### Problem details
Only one portion of the data is to be written out: from the line bearing "O 7.485 4.773 19.35" through the line bearing "Al 4.845 7.795 20.744". Write it exactly as it appears.

### Records for the task
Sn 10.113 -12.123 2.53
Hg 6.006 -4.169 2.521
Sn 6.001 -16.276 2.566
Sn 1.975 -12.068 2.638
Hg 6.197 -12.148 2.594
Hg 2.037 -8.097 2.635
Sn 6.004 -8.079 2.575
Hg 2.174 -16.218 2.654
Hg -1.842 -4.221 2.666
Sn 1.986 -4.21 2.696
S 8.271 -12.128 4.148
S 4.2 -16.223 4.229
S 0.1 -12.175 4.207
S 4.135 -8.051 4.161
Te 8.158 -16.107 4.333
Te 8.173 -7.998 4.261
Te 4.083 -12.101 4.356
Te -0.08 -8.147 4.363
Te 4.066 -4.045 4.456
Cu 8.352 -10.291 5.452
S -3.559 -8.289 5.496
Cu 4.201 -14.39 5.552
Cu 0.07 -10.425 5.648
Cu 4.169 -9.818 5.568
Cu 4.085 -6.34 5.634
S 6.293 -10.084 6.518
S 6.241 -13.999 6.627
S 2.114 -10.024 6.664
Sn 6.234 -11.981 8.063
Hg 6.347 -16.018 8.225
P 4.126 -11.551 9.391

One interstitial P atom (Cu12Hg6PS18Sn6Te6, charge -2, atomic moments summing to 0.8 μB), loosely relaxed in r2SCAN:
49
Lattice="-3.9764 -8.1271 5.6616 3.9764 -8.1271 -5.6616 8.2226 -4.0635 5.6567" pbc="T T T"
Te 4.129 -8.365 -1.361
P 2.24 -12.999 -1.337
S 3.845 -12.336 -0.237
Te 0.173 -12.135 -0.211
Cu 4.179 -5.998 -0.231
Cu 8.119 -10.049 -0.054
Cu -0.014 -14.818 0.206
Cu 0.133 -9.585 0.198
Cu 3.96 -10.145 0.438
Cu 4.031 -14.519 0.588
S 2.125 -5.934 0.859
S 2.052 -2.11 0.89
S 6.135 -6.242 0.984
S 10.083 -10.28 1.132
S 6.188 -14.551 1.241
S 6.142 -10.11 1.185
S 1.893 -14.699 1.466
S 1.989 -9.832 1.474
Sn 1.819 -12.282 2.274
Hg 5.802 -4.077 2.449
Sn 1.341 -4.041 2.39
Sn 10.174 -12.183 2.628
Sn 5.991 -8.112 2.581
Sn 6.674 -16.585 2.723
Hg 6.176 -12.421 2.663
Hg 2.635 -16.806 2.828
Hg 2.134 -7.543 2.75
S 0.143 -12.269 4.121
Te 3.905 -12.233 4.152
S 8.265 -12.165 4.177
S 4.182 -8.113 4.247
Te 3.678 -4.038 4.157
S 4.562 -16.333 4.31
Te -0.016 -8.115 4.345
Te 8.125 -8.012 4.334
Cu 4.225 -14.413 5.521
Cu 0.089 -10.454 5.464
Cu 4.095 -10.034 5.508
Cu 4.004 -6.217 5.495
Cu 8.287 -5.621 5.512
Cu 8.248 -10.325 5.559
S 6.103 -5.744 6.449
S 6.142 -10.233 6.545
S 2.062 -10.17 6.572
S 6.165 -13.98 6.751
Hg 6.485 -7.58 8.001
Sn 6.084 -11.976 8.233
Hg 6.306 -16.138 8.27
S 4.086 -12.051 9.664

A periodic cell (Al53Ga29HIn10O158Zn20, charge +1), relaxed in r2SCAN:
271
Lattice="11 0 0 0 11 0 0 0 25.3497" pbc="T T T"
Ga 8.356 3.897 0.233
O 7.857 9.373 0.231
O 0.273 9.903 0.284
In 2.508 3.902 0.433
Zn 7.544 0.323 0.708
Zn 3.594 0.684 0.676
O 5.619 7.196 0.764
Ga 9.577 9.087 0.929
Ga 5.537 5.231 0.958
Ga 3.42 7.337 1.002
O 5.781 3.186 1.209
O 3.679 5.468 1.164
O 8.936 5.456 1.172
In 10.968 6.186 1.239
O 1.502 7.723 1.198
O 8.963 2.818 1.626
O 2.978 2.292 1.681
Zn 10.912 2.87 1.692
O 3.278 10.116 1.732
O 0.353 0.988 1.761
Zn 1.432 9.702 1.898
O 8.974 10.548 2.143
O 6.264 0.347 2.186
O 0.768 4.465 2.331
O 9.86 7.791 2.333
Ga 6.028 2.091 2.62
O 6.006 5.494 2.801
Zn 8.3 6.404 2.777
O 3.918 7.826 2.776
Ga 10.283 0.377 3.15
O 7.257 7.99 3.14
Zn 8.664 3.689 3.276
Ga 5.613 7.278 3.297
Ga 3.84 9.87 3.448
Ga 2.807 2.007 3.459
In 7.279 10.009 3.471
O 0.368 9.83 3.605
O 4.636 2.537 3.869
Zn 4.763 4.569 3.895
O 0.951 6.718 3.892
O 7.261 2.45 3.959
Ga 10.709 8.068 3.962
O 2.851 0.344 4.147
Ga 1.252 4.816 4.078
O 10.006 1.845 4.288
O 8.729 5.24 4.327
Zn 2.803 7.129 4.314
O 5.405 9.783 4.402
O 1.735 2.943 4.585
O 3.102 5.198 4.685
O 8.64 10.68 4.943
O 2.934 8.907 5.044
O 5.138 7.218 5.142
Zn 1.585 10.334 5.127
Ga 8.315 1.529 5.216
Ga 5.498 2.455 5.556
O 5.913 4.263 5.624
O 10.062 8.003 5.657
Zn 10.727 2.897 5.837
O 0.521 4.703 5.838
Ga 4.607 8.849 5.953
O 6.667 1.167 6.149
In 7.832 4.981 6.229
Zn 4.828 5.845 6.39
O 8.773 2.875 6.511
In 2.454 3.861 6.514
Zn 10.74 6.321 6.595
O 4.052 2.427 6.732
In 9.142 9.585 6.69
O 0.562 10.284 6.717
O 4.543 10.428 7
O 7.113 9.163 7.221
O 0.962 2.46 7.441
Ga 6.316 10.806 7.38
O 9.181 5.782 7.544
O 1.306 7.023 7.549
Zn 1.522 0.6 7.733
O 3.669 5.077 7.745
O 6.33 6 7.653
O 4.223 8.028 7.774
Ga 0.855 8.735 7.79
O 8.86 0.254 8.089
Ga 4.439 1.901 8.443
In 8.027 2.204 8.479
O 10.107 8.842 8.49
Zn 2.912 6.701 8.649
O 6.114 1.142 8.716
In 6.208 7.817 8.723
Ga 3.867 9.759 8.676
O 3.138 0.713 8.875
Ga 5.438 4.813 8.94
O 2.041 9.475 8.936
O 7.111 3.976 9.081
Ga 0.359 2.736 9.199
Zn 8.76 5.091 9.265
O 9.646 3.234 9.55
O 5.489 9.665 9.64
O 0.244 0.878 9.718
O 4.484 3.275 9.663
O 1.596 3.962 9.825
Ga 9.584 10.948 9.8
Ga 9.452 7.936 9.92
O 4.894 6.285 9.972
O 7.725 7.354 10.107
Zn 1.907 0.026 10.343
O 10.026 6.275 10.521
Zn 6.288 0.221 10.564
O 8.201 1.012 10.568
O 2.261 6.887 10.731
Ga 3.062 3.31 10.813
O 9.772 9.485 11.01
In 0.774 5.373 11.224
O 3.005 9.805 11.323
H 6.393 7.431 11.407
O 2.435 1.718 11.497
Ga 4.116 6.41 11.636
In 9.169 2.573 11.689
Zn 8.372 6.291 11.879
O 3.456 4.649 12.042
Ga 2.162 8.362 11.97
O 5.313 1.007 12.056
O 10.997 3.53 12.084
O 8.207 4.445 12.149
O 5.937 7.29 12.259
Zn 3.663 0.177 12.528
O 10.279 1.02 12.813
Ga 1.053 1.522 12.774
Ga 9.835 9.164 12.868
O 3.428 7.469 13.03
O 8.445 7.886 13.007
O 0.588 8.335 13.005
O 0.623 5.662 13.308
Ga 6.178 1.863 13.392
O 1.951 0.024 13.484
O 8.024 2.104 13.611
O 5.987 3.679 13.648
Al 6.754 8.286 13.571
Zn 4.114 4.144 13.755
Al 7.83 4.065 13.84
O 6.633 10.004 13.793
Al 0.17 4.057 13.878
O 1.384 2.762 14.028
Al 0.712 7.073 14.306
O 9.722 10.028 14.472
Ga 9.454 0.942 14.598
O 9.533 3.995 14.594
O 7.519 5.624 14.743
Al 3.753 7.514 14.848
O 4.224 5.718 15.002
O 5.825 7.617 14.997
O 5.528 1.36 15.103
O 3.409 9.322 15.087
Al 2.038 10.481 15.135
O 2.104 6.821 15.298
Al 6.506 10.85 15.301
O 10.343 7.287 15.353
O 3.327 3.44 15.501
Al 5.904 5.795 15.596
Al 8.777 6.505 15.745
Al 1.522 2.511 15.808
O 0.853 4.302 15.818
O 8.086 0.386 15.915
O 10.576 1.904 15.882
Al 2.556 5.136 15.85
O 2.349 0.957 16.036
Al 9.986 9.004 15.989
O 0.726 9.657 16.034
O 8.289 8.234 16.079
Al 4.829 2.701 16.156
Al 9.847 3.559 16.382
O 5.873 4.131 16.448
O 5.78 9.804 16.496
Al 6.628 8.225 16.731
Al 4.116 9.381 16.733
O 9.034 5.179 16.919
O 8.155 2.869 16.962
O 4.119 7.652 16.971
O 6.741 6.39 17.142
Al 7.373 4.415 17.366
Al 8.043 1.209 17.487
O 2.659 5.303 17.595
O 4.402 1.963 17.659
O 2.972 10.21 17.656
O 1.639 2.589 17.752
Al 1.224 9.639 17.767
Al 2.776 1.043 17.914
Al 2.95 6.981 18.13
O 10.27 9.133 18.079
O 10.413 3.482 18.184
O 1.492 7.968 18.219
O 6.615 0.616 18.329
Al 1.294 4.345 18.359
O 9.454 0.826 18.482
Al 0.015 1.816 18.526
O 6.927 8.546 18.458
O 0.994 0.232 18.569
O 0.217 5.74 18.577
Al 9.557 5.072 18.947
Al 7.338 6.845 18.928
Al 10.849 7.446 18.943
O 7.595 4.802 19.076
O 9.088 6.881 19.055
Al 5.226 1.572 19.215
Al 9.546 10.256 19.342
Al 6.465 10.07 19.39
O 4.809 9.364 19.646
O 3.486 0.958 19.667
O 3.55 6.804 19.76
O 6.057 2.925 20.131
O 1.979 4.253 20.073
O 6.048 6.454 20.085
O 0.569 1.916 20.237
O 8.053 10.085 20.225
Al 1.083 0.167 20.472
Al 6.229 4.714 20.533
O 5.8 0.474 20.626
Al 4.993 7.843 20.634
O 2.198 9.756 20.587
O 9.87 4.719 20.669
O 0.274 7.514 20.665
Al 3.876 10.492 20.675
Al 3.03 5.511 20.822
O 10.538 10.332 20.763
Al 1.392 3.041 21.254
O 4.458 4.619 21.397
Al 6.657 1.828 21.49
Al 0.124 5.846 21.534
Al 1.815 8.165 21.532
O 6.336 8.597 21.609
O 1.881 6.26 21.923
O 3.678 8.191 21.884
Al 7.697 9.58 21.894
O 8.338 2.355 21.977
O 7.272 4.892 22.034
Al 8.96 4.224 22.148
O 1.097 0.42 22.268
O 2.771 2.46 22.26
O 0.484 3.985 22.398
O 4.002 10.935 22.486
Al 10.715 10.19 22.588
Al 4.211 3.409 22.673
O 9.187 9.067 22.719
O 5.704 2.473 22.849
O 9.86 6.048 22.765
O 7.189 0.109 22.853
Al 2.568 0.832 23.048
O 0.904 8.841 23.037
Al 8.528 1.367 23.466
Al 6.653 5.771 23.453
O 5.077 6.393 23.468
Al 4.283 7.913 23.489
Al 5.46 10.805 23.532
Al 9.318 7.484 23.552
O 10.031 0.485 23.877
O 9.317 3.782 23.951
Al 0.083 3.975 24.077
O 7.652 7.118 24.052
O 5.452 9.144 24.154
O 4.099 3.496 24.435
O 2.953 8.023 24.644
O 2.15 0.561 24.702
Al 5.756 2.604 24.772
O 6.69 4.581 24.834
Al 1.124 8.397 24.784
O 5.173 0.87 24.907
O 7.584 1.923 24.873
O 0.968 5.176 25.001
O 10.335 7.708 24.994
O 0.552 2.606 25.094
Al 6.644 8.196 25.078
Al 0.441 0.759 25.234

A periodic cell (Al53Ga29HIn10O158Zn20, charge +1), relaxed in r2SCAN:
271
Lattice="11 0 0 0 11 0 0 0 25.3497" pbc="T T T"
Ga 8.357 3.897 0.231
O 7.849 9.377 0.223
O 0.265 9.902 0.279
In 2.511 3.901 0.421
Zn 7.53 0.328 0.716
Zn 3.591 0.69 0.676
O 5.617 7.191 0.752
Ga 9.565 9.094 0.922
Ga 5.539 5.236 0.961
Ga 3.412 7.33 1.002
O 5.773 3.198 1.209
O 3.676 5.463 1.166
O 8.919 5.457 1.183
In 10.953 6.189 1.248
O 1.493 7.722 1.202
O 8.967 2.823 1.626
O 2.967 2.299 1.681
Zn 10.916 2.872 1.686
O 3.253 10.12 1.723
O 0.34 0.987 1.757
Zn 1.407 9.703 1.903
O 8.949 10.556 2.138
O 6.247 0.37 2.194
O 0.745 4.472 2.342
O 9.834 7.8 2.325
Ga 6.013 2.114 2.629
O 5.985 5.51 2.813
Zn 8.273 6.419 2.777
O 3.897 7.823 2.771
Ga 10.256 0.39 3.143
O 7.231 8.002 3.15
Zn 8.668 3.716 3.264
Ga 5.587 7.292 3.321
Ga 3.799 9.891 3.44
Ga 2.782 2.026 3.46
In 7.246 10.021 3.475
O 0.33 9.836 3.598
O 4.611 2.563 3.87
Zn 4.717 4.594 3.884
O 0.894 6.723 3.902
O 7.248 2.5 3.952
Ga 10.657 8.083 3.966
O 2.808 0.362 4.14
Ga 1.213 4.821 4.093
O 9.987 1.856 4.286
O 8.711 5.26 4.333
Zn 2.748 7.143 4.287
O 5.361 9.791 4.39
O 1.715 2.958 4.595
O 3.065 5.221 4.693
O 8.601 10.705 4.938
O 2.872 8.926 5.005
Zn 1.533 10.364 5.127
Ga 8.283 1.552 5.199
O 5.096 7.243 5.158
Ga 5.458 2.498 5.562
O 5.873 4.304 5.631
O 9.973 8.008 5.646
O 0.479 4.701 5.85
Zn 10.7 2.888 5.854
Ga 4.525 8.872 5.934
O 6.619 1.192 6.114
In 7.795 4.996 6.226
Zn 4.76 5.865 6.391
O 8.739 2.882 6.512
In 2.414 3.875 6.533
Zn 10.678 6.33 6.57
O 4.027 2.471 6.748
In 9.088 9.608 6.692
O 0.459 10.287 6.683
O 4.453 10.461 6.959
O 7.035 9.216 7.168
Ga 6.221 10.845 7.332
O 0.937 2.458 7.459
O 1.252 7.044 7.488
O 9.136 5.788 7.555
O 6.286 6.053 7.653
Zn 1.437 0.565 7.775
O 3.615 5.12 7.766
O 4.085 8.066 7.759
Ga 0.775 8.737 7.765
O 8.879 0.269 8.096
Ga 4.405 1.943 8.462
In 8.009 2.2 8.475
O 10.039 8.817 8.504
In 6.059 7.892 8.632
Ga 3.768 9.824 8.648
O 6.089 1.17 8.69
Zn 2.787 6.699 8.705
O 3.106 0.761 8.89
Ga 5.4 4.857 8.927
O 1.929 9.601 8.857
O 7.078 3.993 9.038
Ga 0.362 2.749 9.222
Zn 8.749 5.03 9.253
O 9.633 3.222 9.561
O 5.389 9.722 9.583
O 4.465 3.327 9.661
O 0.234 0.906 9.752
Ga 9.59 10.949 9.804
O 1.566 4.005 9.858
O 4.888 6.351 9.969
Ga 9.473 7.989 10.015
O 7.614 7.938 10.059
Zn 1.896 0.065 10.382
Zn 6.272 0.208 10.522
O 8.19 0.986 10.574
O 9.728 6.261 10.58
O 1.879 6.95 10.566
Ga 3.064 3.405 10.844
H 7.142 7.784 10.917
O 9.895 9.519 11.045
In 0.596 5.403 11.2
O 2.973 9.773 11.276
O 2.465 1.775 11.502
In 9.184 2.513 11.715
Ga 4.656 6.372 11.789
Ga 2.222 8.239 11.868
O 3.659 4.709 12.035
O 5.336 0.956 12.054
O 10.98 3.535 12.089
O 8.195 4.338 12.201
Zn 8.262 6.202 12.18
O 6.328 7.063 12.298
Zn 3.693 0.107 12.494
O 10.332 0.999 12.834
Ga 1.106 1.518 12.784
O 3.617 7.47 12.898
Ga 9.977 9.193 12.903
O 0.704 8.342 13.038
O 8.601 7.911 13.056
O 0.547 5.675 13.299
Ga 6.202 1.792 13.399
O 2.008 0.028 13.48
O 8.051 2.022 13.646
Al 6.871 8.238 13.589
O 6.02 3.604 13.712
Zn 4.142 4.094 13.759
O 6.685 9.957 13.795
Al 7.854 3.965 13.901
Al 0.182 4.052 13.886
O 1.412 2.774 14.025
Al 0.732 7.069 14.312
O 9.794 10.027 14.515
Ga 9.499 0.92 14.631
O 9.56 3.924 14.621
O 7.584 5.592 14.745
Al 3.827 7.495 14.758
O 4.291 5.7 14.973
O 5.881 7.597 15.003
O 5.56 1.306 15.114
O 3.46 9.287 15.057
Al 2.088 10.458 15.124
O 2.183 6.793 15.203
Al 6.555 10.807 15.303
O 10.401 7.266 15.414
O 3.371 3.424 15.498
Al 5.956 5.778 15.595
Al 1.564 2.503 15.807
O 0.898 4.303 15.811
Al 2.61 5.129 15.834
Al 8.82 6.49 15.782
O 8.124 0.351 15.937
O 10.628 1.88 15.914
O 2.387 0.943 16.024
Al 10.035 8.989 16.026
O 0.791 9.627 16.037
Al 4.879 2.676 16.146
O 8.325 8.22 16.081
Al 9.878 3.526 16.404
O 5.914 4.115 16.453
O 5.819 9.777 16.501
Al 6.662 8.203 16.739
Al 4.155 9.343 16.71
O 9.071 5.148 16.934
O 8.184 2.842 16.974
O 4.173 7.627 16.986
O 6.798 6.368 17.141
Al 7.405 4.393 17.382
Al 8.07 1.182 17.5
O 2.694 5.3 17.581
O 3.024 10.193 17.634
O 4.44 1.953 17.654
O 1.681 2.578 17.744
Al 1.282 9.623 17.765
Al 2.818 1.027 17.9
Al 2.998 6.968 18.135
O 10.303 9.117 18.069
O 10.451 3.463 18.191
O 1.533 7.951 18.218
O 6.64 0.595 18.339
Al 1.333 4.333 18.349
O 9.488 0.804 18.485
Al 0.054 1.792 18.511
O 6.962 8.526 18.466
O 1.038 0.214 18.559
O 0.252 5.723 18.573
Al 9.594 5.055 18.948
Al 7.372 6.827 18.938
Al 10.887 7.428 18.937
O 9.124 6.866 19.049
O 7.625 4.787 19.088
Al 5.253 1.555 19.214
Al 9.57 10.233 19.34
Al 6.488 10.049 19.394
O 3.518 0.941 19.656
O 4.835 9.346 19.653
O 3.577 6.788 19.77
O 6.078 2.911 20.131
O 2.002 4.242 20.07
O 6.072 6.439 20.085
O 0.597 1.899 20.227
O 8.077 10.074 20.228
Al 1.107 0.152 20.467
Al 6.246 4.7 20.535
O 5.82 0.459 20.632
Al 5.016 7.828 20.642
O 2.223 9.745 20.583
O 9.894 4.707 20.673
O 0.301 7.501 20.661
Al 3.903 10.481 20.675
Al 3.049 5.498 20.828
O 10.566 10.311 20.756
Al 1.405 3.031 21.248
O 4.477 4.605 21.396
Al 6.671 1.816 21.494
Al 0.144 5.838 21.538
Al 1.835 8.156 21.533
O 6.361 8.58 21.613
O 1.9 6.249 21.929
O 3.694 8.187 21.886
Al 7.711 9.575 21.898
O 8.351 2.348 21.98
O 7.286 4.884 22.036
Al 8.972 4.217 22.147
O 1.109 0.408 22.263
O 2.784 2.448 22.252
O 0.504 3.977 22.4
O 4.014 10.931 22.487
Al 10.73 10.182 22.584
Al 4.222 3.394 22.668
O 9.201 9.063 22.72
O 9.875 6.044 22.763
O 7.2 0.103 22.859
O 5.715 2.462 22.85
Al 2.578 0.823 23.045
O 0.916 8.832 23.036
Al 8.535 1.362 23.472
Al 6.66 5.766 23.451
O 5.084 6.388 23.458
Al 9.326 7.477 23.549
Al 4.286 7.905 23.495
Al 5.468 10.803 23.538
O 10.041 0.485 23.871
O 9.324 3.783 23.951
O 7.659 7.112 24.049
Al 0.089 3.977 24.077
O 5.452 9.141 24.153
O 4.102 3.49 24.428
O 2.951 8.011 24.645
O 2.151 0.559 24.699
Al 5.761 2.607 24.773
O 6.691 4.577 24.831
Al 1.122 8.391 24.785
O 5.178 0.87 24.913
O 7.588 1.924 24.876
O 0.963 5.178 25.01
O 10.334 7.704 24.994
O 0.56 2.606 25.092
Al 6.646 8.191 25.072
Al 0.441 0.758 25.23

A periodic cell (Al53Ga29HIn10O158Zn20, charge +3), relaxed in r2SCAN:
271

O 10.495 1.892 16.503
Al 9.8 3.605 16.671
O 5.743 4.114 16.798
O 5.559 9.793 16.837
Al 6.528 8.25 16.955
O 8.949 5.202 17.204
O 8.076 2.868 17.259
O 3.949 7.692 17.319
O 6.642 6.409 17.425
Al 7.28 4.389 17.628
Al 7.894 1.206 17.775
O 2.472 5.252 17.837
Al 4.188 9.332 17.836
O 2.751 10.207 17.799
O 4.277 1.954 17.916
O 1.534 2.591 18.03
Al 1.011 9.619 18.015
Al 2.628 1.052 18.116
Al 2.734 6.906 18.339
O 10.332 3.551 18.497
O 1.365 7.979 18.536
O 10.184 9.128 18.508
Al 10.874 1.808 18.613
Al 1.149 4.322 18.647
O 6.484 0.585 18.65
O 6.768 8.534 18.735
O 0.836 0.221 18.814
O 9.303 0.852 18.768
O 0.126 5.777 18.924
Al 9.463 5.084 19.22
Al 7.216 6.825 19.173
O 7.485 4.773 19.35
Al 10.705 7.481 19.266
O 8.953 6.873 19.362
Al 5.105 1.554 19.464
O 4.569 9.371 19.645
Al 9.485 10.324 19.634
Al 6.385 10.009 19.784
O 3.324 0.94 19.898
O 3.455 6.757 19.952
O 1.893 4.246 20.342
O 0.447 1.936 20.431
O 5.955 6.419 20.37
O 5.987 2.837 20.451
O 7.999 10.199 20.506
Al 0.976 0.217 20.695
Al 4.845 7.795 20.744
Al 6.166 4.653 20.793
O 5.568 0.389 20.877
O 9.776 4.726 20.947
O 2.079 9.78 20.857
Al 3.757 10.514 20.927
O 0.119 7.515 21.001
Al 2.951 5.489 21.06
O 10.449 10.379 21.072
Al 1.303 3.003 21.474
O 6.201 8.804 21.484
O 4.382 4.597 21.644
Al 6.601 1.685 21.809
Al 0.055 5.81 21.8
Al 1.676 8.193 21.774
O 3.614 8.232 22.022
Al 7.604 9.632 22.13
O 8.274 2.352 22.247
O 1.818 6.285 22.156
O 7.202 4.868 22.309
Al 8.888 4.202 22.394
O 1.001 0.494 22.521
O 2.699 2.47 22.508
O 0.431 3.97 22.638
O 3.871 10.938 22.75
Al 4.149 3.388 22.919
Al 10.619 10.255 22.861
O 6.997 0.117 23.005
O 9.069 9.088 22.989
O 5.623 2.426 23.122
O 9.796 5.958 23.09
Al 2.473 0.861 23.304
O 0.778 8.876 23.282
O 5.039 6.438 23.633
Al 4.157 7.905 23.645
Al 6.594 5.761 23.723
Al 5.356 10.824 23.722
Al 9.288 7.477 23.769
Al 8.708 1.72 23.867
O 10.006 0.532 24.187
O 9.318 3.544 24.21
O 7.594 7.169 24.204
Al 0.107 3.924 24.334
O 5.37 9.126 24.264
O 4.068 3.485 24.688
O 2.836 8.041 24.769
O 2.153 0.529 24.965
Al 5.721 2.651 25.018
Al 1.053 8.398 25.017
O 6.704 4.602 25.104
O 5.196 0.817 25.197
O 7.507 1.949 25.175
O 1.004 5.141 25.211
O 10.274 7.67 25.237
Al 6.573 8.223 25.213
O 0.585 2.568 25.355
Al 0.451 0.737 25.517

### Exercise solution
O 7.485 4.773 19.35
Al 10.705 7.481 19.266
O 8.953 6.873 19.362
Al 5.105 1.554 19.464
O 4.569 9.371 19.645
Al 9.485 10.324 19.634
Al 6.385 10.009 19.784
O 3.324 0.94 19.898
O 3.455 6.757 19.952
O 1.893 4.246 20.342
O 0.447 1.936 20.431
O 5.955 6.419 20.37
O 5.987 2.837 20.451
O 7.999 10.199 20.506
Al 0.976 0.217 20.695
Al 4.845 7.795 20.744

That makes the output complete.